* PROBLEM STATEMENT
Give again the line that contains "constants 202.8 K" and every line after it to the end of the records. Keep them exactly as they are and add nothing.

-- INPUT FOR THIS TASK follows --

Simulation summary

compound	space group	case	method	remark	result
ScVO4	C2/m	-	r2SCAN	doubtful: two programs disagree under PBEsol	directionally averaged hole effective mass (harmonic mean) 2.935 m_e
Mg2HgZnS4	P3m1	-	LDA	-	formation energy per atom -1.02 eV atom⁻¹
SnPb4Si3	Amm2	-	HSE06	-	cell volume per atom 31.6 A^3/atom
Sc2InAlN4	P4mm	-	HISS	-	calculated direct gap E_g,dir 2.064 eV; directionally averaged hole effective mass (harmonic mean) 0.560 m_e
CoSe (cobalt(II) selenide)	P63/mmc	-	PBEsol	without LO-TO splitting	highest optical phonon frequency at Γ 252 cm⁻¹
Rh2AlSi2	P-3m1	-	HSE06	-	bulk modulus K 186 GPa
Mg3Mn3Se4Te2	P3m1	under biaxial strain of +3% in the (0001) plane, other dimensions fixed	HSE06	not the ground state	calculated bandgap energy 1.43 eV
NaAg2AlCl6	R3	-	HSE06	without LO-TO splitting	highest optical phonon frequency at Γ 331 cm⁻¹
KAgAu2Se2	C2/m	-	optB88-vdW	-	formation energy per atom -0.41 eV atom⁻¹
RbNaTeBr6	P312	-	PBEsol	-	calculated direct gap E_g,dir 2.698 eV
Ga7P2Bi2Sb3	R3m	-	SevenNet-l3i5 (machine-learned potential)	-	C44 18.98 GPa; Poisson's ratio (Hill) 0.302; speed of sound (longitudinal, polycrystalline) 3.455 km/s; v_t (polycrystal) 1.839 km/s; θ_D from elastic constants 202.8 K
TiNbRh4Al2	Pmm2	-	r2SCAN	doubtful: the average over energy may be far from the value at the Fermi level itself, and can even change the other way	DOS within ~0.2 eV of E_F 0.666 states/eV per atom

-- INPUT FOR THIS TASK concluded --

* ANSWER
Ga7P2Bi2Sb3	R3m	-	SevenNet-l3i5 (machine-learned potential)	-	C44 18.98 GPa; Poisson's ratio (Hill) 0.302; speed of sound (longitudinal, polycrystalline) 3.455 km/s; v_t (polycrystal) 1.839 km/s; θ_D from elastic constants 202.8 K
TiNbRh4Al2	Pmm2	-	r2SCAN	doubtful: the average over energy may be far from the value at the Fermi level itself, and can even change the other way	DOS within ~0.2 eV of E_F 0.666 states/eV per atom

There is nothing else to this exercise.